Starting with the line that contains "on V-ended V2AlC(0001)", reproduce each line through the end of the listing below, with no other output.

DATA EXTRACT below:

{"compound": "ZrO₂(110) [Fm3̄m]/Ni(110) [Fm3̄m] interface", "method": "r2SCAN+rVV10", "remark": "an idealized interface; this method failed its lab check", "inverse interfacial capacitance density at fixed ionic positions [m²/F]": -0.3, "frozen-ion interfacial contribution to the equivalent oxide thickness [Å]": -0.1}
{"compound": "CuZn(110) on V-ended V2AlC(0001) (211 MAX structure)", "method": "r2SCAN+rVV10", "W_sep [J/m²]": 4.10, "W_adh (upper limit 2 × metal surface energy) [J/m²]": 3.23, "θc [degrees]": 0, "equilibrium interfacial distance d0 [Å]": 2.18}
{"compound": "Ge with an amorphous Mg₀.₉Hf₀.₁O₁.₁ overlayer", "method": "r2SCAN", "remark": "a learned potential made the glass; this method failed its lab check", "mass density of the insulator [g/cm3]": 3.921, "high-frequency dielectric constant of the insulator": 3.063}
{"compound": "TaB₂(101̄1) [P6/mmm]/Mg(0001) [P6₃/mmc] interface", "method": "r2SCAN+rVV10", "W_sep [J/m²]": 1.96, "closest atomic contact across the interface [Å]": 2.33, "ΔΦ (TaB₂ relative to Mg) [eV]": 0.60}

End of DATA EXTRACT.

EXPECTED ANSWER:
{"compound": "CuZn(110) on V-ended V2AlC(0001) (211 MAX structure)", "method": "r2SCAN+rVV10", "W_sep [J/m²]": 4.10, "W_adh (upper limit 2 × metal surface energy) [J/m²]": 3.23, "θc [degrees]": 0, "equilibrium interfacial distance d0 [Å]": 2.18}
{"compound": "Ge with an amorphous Mg₀.₉Hf₀.₁O₁.₁ overlayer", "method": "r2SCAN", "remark": "a learned potential made the glass; this method failed its lab check", "mass density of the insulator [g/cm3]": 3.921, "high-frequency dielectric constant of the insulator": 3.063}
{"compound": "TaB₂(101̄1) [P6/mmm]/Mg(0001) [P6₃/mmc] interface", "method": "r2SCAN+rVV10", "W_sep [J/m²]": 1.96, "closest atomic contact across the interface [Å]": 2.33, "ΔΦ (TaB₂ relative to Mg) [eV]": 0.60}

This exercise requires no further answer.